▶ _What is required_:
Return each line of the listing in which the word "Lattice" appears.

▶ _Record set_:
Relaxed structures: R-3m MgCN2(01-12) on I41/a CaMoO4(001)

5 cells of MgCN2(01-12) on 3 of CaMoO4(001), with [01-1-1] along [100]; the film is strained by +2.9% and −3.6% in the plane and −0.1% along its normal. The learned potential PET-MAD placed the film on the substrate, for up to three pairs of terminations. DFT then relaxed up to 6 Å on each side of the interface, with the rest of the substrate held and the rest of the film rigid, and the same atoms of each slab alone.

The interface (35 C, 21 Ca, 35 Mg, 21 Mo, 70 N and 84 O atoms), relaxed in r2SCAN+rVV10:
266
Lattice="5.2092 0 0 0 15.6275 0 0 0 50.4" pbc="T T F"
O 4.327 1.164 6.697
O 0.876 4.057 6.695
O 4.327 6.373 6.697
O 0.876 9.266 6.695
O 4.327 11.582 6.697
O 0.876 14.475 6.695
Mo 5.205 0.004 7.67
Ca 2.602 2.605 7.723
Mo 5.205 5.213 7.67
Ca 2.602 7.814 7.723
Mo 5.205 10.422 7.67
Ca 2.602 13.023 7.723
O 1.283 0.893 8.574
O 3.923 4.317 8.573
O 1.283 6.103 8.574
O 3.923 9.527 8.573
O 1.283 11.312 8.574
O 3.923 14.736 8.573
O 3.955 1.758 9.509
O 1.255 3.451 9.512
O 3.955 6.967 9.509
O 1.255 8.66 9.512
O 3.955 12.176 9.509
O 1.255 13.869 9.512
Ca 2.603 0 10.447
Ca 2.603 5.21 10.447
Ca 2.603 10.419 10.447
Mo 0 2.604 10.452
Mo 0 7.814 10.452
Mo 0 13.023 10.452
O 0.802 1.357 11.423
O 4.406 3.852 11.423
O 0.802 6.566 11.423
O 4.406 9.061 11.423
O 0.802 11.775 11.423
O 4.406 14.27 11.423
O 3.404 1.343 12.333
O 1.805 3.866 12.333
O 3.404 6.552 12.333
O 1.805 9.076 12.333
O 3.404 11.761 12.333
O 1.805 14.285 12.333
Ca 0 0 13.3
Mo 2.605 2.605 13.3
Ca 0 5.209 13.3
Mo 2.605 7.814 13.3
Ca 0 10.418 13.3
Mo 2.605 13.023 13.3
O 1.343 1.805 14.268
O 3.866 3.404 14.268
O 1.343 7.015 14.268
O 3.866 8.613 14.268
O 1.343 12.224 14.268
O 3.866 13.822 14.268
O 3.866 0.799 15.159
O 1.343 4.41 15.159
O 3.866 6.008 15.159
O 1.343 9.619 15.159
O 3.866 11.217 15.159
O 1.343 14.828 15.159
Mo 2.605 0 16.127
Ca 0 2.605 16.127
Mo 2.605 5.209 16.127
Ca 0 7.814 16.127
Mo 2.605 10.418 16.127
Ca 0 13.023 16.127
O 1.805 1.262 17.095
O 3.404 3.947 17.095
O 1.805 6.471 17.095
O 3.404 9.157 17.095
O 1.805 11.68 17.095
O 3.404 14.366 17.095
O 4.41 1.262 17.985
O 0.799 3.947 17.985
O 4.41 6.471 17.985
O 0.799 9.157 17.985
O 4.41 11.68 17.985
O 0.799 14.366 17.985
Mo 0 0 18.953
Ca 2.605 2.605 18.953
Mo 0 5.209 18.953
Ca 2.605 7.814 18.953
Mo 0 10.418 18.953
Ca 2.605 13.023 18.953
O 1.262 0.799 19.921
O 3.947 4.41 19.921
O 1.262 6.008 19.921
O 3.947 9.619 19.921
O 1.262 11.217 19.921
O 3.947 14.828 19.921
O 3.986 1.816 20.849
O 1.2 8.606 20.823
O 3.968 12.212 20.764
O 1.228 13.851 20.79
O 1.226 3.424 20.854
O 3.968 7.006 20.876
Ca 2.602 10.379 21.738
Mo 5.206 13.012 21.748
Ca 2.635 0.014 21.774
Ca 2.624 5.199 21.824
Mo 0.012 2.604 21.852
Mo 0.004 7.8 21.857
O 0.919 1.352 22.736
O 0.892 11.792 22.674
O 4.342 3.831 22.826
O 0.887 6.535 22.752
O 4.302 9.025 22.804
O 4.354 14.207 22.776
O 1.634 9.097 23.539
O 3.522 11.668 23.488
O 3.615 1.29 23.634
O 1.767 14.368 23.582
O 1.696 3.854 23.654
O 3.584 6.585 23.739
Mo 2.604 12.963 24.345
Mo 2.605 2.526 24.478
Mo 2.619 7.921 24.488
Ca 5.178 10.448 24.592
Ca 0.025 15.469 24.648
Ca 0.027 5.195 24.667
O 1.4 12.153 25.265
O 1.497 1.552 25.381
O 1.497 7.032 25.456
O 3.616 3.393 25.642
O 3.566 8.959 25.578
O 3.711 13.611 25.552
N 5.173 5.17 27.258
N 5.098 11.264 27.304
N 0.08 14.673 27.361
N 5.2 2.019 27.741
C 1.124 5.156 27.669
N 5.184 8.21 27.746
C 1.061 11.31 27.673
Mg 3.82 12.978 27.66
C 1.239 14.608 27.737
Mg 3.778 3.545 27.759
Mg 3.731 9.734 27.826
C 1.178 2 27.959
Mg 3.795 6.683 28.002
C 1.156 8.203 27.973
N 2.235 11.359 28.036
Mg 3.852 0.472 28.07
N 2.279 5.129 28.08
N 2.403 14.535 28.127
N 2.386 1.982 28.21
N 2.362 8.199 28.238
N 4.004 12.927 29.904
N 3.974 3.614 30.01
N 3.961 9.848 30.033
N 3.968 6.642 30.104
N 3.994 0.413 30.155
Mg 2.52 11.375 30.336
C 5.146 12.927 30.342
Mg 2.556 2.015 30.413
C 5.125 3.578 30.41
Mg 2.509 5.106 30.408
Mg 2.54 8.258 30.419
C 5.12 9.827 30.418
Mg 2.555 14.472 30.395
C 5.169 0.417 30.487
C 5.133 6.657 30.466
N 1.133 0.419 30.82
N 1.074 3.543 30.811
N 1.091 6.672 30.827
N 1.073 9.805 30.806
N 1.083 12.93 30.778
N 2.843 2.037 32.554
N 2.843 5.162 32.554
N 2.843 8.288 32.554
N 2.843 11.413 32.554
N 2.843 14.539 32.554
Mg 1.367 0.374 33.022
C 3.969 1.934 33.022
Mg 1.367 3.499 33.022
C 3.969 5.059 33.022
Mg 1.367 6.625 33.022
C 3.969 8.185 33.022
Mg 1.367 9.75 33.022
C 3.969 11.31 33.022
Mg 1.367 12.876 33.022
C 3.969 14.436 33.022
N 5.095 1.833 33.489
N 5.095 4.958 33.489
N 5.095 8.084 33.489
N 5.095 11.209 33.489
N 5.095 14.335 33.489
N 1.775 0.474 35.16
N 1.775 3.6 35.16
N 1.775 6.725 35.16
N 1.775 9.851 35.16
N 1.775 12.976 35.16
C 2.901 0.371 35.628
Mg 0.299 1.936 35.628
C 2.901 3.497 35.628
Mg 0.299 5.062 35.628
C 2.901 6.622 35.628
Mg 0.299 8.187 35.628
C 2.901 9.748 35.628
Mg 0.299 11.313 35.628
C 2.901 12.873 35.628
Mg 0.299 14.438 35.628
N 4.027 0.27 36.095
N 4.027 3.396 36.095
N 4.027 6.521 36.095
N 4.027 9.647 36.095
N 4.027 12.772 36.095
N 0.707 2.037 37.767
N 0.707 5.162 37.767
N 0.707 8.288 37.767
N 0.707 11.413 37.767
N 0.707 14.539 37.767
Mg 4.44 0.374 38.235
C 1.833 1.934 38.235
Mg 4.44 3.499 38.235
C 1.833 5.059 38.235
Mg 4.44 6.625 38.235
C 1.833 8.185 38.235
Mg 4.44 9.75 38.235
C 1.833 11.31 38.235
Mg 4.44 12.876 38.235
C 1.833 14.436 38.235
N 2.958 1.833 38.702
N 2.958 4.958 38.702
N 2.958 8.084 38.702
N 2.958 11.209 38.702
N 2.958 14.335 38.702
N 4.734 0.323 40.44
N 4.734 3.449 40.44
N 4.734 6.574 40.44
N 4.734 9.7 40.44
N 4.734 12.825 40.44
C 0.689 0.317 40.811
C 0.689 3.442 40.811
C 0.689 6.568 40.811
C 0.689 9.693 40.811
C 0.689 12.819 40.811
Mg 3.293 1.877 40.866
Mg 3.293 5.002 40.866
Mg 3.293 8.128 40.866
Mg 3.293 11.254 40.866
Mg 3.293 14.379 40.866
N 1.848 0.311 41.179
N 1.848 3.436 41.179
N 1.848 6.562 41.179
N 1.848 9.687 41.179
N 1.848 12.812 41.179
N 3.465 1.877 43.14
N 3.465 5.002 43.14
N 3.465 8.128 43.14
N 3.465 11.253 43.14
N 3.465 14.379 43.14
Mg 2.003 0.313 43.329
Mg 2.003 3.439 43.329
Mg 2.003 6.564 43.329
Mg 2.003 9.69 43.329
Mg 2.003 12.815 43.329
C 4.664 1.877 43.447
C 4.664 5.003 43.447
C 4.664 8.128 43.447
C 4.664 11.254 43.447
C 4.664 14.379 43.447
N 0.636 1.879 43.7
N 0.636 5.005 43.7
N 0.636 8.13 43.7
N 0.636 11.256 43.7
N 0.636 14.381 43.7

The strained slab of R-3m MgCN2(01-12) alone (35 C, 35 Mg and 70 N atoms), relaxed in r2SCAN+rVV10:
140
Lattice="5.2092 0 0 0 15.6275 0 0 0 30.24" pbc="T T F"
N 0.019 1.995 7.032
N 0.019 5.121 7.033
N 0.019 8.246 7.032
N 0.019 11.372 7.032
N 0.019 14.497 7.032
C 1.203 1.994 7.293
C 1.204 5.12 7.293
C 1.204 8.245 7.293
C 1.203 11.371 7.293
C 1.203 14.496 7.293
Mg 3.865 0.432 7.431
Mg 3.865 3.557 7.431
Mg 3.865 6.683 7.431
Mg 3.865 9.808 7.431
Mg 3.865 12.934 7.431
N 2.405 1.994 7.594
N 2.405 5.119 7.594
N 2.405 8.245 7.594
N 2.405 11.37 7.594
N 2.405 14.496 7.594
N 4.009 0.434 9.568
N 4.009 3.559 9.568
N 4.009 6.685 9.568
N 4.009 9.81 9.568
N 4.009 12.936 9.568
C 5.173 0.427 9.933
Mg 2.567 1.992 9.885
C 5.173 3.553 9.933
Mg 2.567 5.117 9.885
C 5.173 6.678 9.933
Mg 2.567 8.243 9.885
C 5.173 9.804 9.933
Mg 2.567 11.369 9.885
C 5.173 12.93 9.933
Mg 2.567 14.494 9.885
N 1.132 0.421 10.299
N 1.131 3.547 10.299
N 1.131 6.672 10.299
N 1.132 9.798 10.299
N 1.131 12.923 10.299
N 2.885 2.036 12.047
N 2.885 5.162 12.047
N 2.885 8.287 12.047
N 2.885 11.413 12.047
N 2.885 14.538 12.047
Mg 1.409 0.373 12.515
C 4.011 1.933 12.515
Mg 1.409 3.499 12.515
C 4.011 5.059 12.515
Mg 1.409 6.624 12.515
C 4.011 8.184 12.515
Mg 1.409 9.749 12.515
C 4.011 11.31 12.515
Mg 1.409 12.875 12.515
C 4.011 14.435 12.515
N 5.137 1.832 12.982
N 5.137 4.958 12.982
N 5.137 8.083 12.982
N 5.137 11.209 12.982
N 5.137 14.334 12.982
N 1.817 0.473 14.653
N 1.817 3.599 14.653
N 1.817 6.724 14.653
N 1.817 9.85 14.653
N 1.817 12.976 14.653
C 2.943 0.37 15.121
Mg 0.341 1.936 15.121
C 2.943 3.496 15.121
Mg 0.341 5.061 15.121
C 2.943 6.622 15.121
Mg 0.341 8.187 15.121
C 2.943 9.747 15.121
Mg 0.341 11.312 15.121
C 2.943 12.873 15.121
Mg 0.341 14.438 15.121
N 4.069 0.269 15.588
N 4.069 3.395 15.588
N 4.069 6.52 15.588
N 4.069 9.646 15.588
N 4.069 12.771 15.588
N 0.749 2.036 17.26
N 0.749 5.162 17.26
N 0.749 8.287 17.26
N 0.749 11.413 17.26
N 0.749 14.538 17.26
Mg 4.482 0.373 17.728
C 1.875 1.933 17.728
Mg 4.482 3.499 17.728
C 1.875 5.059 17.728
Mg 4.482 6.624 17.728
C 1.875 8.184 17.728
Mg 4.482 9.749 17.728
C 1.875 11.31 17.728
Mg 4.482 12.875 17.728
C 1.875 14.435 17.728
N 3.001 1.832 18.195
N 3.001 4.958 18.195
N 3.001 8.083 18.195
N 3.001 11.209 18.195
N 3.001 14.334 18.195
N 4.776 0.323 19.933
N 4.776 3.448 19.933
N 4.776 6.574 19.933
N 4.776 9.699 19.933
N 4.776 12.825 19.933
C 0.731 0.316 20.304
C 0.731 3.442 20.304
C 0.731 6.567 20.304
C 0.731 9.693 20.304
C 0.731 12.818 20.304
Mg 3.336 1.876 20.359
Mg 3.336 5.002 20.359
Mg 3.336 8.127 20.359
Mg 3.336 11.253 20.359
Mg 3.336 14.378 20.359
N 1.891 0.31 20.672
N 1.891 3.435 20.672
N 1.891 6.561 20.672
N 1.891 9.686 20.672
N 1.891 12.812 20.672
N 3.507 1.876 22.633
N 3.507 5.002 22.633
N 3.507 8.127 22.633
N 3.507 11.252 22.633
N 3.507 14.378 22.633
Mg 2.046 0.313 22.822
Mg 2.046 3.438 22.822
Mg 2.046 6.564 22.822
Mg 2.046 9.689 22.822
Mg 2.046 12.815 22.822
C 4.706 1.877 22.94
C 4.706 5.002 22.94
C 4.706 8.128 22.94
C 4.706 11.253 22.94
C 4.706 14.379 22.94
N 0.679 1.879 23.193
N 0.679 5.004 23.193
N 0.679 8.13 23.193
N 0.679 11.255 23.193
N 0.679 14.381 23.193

▶ _Solution below_:
Lattice="5.2092 0 0 0 15.6275 0 0 0 50.4" pbc="T T F"
Lattice="5.2092 0 0 0 15.6275 0 0 0 30.24" pbc="T T F"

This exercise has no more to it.